Only the lines of the data below from the one with "Zr 1.998 4.054 11.762" through the one with "C 0 0.198 8.248" are wanted. Repeat them exactly.

-*-*-

Zr 1.712 19.324 10.423
Zr 3.398 16.495 10.508
Zr 6.877 16.496 10.512
Zr 1.715 1.257 10.796
Zr 5.135 1.257 10.796
Zr 1.711 6.84 11.059
Zr 5.138 6.839 11.06
Zr 3.424 4.186 11.286
Zr 6.85 4.188 11.279
Zr 1.718 10.892 11.76
Zr 5.132 10.89 11.759
C 3.424 12.373 12.043
C 6.851 12.367 12.025
C 3.425 2.101 12.268
C 6.849 2.099 12.269
Al 3.425 8.649 12.319
Al 6.849 8.659 12.327
Zr 5.145 14.031 12.378
Zr 1.705 14.056 12.358
C 1.711 5.057 12.553
C 5.139 5.058 12.553
Al 3.52 19.414 12.554
Al 6.754 19.408 12.554
C 3.422 15.723 12.712
C 6.851 15.731 12.712
Zr 1.721 17.237 13.098
Zr 5.127 17.181 13.093
Zr 1.707 2.976 13.511
Zr 5.142 2.978 13.511
Zr 6.847 0.253 13.736
Zr 3.427 0.319 13.791
Zr 3.424 5.929 14.047
Zr 6.85 5.932 14.046
Zr 6.847 11.542 14.302
Zr 3.427 11.608 14.357
Zr 1.718 8.884 14.582
Zr 5.131 8.883 14.582
Zr 3.416 15.534 14.995
Zr 6.859 15.59 15
C 1.715 17.048 15.381
C 5.135 17.04 15.382
C 1.714 6.804 15.54
C 5.135 6.803 15.54
Al 1.617 13.357 15.54
Al 5.232 13.364 15.539
Zr 3.432 18.716 15.735
Zr 6.841 18.741 15.716
Al 3.425 3.202 15.767
Al 6.849 3.211 15.774
C 3.424 9.761 15.824
C 6.849 9.759 15.825
C 1.713 20.398 16.05
C 5.135 20.404 16.068
Zr 1.707 0.968 16.333
Zr 5.142 0.97 16.334
Zr 3.424 7.673 16.814
Zr 6.85 7.675 16.807
Zr 1.714 5.021 17.034
Zr 5.136 5.021 17.033
Zr 1.71 10.604 17.297
Zr 5.139 10.604 17.297
Zr 1.739 16.277 17.585
Zr 5.109 16.275 17.581
Zr 3.424 13.448 17.67
Zr 6.848 13.626 17.926
Zr 1.712 20.302 18.373
Zr 5.136 20.303 18.376
C 1.711 0.946 18.587
C 5.138 0.946 18.59
Zr 3.425 2.556 18.725
Zr 6.848 2.556 18.725
C 3.424 11.461 18.764
C 6.849 11.552 18.873
Al 6.846 18.085 18.865
C 1.828 14.377 19.019
C 5.021 14.376 19.02
Al 3.426 18.061 18.967
Al 1.695 7.822 19.065
Al 5.154 7.821 19.064
C 1.714 4.169 19.28
C 5.135 4.166 19.279
Zr 3.425 5.518 19.662
Zr 6.849 5.513 19.664
Zr 3.426 9.72 20.133
Zr 6.848 9.778 20.139
Zr 1.817 12.373 20.073
Zr 5.031 12.373 20.075
Zr 3.425 15.203 20.184

A (001) slab (2 Al, 4 C and 8 Zr atoms), relaxed in r2SCAN with the first 5 atoms held:
14
Lattice="3.4246 0 0 1.7123 5.7124 0 0 0 25.2463" pbc="T T F"
Zr 0 0 10.495
C 1.712 1.557 11.212
Zr 3.425 2.982 11.755
Zr 1.712 0.915 13.491
Al 1.712 4.457 13.491
Al 3.425 1.326 7.389
Zr 3.425 4.761 7.686
Zr 1.712 2.697 9.222
C 3.425 4.171 9.804
Zr 3.425 2.937 15.196
C 1.712 1.543 15.846
Zr 1.712 5.675 16.382
C 3.425 4.076 17.17
Zr 1.712 2.752 17.734

A (132) slab (10 Al, 20 C and 40 Zr atoms), relaxed in r2SCAN:
70
Lattice="7.6824 0 0 -3.1026 13.0194 0 0 0 26.3772" pbc="T T F"
Zr 2.081 9.056 7.608
Al 3.968 0.592 8.037
Zr 1.261 0.835 8.032
C 0.037 9.488 8.197
C 0.799 2.86 8.485
Zr -0.092 4.845 8.527
Zr 6.204 2.207 8.604
C 5.44 4.328 8.667
Zr -2.291 9.946 8.736
Zr 3.111 3.576 8.785
Al 2.16 6.541 8.781
C 3.01 10.464 8.933
Zr 4.88 6.505 9.131
Zr 0.85 11.004 9.523
Zr -0.017 8.053 9.874
Zr 3.527 12.52 9.973
C 5.402 8.441 10.318
Al -1.441 12.458 10.403
Zr 3.975 1.16 10.845
C 6.186 1.786 10.785
Zr 0.777 2.551 10.907
Zr 3.077 8.985 10.853
C 3.096 3.295 10.97
Zr 5.364 3.921 10.977
Al -0.077 5.598 11.238
C 0.806 9.602 11.348
Zr 2.673 5.585 11.39
Zr -1.398 9.961 11.861
Zr 5.339 7.066 12.228
Zr 1.294 11.523 12.62
Al 4.039 11.509 12.596
C 3.118 7.475 12.688
C 3.914 0.776 13.106
Zr 1.708 0.15 13.185
Zr 6.205 1.529 13.189
Zr 3.02 2.908 13.193
Zr 0.813 8.039 13.189
C 0.814 2.282 13.271
C -1.492 8.603 13.69
Zr 0.332 4.555 13.757
Al 5.269 4.569 13.782
Zr 3.969 9.011 14.149
Zr 3.023 6.117 14.516
C 0.819 6.476 15.029
Zr -1.047 10.492 14.988
Al 1.702 10.48 15.14
Zr 3.944 12.157 15.4
C -1.47 12.783 15.407
Zr 3.951 0.507 15.47
Zr 0.753 1.899 15.532
Zr -1.452 7.093 15.524
C 6.225 1.273 15.592
Al 3.066 3.62 15.974
C 3.906 7.637 16.06
Zr 5.781 3.558 16.404
Zr 1.642 8.025 16.503
Zr 0.775 5.074 16.854
Zr 4.428 9.573 17.246
C 6.298 5.614 17.444
Zr 3.916 6.132 17.642
Al -0.535 9.536 17.596
Zr -1.486 12.502 17.592
C 3.868 11.749 17.711
Zr 6.207 0.851 17.773
C 3.929 0.199 17.892
Zr 1.717 11.233 17.85
C 1.589 6.59 18.181
Zr 3.467 2.224 18.346
Al 0.76 2.467 18.34
Zr -0.456 7.022 18.769

A (001) slab (4 Al, 8 C and 16 Zr atoms), relaxed in r2SCAN:
28
Lattice="5.9635 0 0 -1.9666 6.5608 0 0 0 26.982" pbc="T T F"
Zr 5.137 1.497 7.936
Al 4.056 4.593 8.127
Zr 2.221 2.346 9.208
Zr 1.213 5.585 9.166
C 4.092 1.089 9.722
C 3.04 4.386 9.864
Zr -0.849 3.193 10.622
Zr -1.84 6.475 10.582
C 1.161 2.009 11.224
C 0.163 5.287 11.156
Zr 2.992 0.767 11.73
Zr 1.998 4.054 11.762
Zr 0.541 1.826 13.489
Al 3.919 2.838 13.497
Zr -0.442 5.106 13.493
Al 2.936 6.118 13.485
Zr 2.981 0.773 15.22
Zr 2.008 4.048 15.252
C 1.146 2.007 15.826
C 0.178 5.289 15.758
Zr -0.856 3.195 16.4
Zr -1.833 6.473 16.36
C 4.024 1.106 17.118
C 3.108 4.37 17.26
Zr 2.196 2.304 17.816
Zr 1.237 5.626 17.774
Al 5.04 1.313 18.855
Zr 4.153 4.777 19.046

A (011) slab (6 Al, 12 C and 24 Zr atoms), relaxed in r2SCAN with the first 18 atoms held:
42
Lattice="3.4246 0 0 0 16.5558 0 0 0 27.5842" pbc="T T F"
Zr 1.712 6.344 11.634
Al 0 0.514 11.686
Zr 1.712 14.795 11.816
Zr 0 9.026 11.932
C 1.712 4.104 12.149
C 0 6.935 13.04
Zr 1.712 2.012 13.257
Zr 0 12.799 13.373
Al 1.712 10.524 13.503
Zr 0 4.694 13.554
C 1.712 14.175 14.029
Zr 1.712 7.49 14.662
Zr 0 15.768 14.662
C 1.712 0.805 15.294
Al 1.712 4.456 15.82
Zr 0 10.286 15.769
Zr 0 2.182 15.95
Zr 1.712 12.968 16.066
Zr 0 2.265 7.511
Zr 1.712 4.865 7.895
C 0 0.198 8.248
C 1.712 2.92 8.881
Zr 0 14.644 9.123
Al 0 6.592 9.347
Zr 1.712 9.005 9.256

-*-*-

Response for this exercise |
Zr 1.998 4.054 11.762
Zr 0.541 1.826 13.489
Al 3.919 2.838 13.497
Zr -0.442 5.106 13.493
Al 2.936 6.118 13.485
Zr 2.981 0.773 15.22
Zr 2.008 4.048 15.252
C 1.146 2.007 15.826
C 0.178 5.289 15.758
Zr -0.856 3.195 16.4
Zr -1.833 6.473 16.36
C 4.024 1.106 17.118
C 3.108 4.37 17.26
Zr 2.196 2.304 17.816
Zr 1.237 5.626 17.774
Al 5.04 1.313 18.855
Zr 4.153 4.777 19.046

A (011) slab (6 Al, 12 C and 24 Zr atoms), relaxed in r2SCAN with the first 18 atoms held:
42
Lattice="3.4246 0 0 0 16.5558 0 0 0 27.5842" pbc="T T F"
Zr 1.712 6.344 11.634
Al 0 0.514 11.686
Zr 1.712 14.795 11.816
Zr 0 9.026 11.932
C 1.712 4.104 12.149
C 0 6.935 13.04
Zr 1.712 2.012 13.257
Zr 0 12.799 13.373
Al 1.712 10.524 13.503
Zr 0 4.694 13.554
C 1.712 14.175 14.029
Zr 1.712 7.49 14.662
Zr 0 15.768 14.662
C 1.712 0.805 15.294
Al 1.712 4.456 15.82
Zr 0 10.286 15.769
Zr 0 2.182 15.95
Zr 1.712 12.968 16.066
Zr 0 2.265 7.511
Zr 1.712 4.865 7.895
C 0 0.198 8.248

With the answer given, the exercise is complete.